◆ **Problem statement**
All lines from the opening of the entries below through the line containing "of 5.00 eV." must be output exactly as they appear, with no other lines.

◆ **Dataset entries**
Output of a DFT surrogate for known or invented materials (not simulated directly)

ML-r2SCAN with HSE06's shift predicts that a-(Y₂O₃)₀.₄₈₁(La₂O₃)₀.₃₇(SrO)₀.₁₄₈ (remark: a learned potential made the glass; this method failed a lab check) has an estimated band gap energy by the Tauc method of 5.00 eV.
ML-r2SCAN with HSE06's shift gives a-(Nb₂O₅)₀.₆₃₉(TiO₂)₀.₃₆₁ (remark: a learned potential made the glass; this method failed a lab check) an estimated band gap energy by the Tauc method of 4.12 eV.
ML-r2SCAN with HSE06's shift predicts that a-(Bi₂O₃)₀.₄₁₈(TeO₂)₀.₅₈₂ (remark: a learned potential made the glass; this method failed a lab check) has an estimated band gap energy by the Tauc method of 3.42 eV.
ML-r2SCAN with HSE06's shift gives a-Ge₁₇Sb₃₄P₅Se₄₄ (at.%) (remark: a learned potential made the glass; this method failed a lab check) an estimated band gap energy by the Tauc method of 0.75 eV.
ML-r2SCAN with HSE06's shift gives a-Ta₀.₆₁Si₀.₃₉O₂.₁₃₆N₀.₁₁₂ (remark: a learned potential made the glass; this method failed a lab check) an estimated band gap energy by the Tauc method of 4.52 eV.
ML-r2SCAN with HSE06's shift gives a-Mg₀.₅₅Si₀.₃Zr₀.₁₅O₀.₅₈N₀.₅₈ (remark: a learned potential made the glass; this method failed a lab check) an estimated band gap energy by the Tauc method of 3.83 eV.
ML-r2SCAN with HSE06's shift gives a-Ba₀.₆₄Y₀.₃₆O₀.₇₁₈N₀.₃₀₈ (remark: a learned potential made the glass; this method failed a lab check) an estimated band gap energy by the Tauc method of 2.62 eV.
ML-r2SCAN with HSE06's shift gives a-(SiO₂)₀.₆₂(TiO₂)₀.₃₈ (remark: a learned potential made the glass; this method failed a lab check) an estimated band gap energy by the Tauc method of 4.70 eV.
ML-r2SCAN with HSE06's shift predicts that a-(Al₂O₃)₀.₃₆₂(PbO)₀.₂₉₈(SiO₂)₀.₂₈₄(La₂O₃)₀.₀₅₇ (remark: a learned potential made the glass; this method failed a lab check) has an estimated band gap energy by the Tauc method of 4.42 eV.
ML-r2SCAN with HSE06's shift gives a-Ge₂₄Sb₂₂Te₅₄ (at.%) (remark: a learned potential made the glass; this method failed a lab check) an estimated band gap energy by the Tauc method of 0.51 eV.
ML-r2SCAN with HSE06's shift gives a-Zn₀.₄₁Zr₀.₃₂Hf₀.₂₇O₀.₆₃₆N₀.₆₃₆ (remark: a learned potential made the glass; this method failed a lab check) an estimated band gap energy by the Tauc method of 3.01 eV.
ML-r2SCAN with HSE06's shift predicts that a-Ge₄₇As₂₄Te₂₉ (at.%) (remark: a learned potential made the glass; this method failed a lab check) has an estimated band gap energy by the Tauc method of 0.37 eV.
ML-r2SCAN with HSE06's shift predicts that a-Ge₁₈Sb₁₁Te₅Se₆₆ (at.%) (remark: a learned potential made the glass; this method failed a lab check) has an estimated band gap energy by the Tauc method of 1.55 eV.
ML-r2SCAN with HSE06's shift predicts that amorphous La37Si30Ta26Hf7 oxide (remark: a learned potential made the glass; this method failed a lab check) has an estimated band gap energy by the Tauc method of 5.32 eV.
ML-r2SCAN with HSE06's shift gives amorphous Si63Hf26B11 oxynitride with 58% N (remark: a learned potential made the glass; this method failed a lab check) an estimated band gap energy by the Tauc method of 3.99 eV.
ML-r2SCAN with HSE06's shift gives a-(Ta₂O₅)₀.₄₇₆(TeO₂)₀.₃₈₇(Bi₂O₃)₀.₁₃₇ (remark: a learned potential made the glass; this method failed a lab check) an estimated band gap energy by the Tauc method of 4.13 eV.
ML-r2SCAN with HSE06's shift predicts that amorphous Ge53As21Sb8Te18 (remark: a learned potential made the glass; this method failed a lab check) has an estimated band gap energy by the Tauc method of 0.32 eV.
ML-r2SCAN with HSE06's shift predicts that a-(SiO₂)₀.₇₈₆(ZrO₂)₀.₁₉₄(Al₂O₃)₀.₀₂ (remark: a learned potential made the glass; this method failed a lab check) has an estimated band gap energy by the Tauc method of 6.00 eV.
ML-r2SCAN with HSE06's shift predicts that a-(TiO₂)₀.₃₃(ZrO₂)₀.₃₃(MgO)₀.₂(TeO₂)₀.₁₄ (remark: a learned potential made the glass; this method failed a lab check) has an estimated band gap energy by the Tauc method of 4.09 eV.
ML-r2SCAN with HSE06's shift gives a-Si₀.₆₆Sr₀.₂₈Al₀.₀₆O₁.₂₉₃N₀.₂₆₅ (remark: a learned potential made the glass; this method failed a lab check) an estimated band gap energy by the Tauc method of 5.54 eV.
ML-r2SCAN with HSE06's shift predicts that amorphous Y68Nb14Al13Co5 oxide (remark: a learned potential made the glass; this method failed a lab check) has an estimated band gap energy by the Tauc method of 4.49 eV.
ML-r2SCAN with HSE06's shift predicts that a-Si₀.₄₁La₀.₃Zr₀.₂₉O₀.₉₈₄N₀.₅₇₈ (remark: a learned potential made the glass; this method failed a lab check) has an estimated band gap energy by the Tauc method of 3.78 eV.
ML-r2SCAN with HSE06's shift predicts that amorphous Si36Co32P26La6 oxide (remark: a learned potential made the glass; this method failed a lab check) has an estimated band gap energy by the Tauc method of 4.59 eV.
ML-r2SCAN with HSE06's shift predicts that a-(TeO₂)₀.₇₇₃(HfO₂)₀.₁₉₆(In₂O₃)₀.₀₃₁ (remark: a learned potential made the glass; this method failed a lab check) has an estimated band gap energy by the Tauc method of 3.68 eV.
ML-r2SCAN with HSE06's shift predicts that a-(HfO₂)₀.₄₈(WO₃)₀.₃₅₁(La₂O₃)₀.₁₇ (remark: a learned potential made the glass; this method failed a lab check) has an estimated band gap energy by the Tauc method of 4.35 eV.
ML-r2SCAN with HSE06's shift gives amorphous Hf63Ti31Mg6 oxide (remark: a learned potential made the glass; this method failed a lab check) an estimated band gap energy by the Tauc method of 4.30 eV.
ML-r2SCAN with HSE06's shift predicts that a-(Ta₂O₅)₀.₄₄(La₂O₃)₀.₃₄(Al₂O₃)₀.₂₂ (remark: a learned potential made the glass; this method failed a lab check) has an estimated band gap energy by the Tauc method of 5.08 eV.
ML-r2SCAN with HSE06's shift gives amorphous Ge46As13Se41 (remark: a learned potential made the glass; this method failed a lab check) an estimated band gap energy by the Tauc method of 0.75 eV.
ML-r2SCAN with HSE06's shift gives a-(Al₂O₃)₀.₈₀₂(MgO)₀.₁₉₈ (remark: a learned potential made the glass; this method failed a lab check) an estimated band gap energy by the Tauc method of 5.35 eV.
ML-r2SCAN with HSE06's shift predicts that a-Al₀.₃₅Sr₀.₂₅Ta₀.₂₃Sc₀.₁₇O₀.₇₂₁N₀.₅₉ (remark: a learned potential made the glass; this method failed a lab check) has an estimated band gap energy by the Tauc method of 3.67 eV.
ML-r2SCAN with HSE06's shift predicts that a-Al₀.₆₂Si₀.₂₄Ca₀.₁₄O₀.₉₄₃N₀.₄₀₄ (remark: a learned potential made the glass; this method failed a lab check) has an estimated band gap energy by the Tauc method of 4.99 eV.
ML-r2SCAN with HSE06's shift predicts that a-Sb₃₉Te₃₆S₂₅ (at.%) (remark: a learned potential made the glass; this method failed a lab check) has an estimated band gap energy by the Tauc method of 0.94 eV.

◆ **Answer area**
Output of a DFT surrogate for known or invented materials (not simulated directly)

ML-r2SCAN with HSE06's shift predicts that a-(Y₂O₃)₀.₄₈₁(La₂O₃)₀.₃₇(SrO)₀.₁₄₈ (remark: a learned potential made the glass; this method failed a lab check) has an estimated band gap energy by the Tauc method of 5.00 eV.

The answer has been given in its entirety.